**Task goal**
Look through the data below for the line with "0.241 states/eV per atom | - |" and the line with "320.2 K | - |", then output those two and all lines in between, exactly as written.

Collected data:
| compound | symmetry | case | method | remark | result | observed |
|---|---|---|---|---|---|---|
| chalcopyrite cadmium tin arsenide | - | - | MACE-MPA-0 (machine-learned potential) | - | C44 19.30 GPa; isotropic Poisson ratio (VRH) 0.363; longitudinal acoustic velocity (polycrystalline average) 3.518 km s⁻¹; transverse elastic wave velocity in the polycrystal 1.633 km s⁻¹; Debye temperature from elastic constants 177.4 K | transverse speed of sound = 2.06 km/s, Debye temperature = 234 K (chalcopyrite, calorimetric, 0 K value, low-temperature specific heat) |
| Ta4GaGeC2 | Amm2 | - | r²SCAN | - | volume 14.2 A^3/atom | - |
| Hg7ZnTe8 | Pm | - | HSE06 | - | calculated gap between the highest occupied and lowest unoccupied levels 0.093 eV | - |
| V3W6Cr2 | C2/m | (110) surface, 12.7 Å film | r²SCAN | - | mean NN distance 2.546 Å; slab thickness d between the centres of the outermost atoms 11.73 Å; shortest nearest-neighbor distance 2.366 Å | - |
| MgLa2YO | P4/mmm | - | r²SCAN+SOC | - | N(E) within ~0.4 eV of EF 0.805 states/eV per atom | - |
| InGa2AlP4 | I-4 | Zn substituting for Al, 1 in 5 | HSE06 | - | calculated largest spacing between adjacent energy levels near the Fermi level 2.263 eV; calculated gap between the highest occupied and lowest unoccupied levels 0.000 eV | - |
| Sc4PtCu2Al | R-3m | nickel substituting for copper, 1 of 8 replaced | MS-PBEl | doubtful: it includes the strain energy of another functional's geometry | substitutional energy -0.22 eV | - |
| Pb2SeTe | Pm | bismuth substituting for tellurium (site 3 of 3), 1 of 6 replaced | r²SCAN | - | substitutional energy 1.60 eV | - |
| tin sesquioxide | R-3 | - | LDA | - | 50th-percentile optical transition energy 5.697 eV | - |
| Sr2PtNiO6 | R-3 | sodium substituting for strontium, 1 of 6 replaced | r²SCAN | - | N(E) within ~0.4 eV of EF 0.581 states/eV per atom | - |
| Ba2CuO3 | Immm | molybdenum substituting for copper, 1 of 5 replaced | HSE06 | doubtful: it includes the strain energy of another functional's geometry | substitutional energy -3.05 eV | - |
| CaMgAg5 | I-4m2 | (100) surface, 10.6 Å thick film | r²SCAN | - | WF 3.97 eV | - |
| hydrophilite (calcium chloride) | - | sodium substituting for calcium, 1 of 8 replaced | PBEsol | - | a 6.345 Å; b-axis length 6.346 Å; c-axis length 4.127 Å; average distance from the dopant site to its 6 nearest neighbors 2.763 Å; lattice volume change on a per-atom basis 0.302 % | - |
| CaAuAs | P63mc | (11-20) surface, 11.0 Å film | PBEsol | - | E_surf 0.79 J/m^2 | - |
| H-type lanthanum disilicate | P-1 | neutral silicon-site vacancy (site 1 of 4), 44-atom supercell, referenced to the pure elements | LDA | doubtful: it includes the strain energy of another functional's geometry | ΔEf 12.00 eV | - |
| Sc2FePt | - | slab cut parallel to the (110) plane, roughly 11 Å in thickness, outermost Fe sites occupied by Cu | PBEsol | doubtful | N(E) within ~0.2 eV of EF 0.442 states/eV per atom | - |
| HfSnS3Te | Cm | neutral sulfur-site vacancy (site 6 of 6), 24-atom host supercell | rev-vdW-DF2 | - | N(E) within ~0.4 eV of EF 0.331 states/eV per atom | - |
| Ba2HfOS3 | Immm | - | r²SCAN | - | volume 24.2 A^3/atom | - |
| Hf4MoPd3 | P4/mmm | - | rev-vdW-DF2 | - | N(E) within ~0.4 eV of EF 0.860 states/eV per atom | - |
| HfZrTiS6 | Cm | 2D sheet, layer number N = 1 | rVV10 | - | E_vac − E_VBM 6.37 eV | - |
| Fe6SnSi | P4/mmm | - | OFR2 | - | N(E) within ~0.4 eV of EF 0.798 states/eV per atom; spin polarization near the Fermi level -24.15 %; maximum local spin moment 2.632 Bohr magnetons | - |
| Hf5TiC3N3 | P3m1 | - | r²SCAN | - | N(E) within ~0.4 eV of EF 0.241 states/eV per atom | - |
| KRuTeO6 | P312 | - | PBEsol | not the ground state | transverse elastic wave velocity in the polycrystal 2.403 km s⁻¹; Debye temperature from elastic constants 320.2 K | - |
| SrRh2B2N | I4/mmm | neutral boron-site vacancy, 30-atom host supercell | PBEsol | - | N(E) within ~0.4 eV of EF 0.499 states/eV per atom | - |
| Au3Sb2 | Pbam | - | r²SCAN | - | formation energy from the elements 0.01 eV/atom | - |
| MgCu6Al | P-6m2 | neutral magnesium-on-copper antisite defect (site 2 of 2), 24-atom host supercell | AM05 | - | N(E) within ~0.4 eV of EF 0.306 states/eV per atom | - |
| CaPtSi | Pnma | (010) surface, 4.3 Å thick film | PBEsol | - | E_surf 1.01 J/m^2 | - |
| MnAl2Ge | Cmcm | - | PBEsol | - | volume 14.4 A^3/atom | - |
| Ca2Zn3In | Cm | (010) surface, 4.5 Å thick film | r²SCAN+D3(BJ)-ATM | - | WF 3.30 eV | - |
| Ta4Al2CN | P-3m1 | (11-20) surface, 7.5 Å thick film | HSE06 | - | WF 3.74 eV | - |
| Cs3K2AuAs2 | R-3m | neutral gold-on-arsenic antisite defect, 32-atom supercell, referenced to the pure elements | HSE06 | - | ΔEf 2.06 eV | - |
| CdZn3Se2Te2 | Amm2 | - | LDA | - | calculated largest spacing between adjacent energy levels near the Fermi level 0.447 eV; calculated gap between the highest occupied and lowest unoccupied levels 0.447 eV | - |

**Your response**
| Hf5TiC3N3 | P3m1 | - | r²SCAN | - | N(E) within ~0.4 eV of EF 0.241 states/eV per atom | - |
| KRuTeO6 | P312 | - | PBEsol | not the ground state | transverse elastic wave velocity in the polycrystal 2.403 km s⁻¹; Debye temperature from elastic constants 320.2 K | - |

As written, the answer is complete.